WHAT IS REQUIRED>
Print the whole listing again, exactly as it stands.

MATERIAL PROVIDED>
Computed values

Task: estimate the RPBE + transition-state theory with r2SCAN vibrations result for Pd₂Si (No. 189) (0.2 at.% excess Pd) (remark: the same calculation in r2SCAN missed its lab check on diffusion in compounds; the crystal distorts easily, so it may depend on the cell; a lower path may exist).
Answer: Ea of Si net-transport diffusivity (not tracer) at 300 °C, ∥ c 0.38 eV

THE COMPLETED TASK>
Computed values

Task: estimate the RPBE + transition-state theory with r2SCAN vibrations result for Pd₂Si (No. 189) (0.2 at.% excess Pd) (remark: the same calculation in r2SCAN missed its lab check on diffusion in compounds; the crystal distorts easily, so it may depend on the cell; a lower path may exist).
Answer: Ea of Si net-transport diffusivity (not tracer) at 300 °C, ∥ c 0.38 eV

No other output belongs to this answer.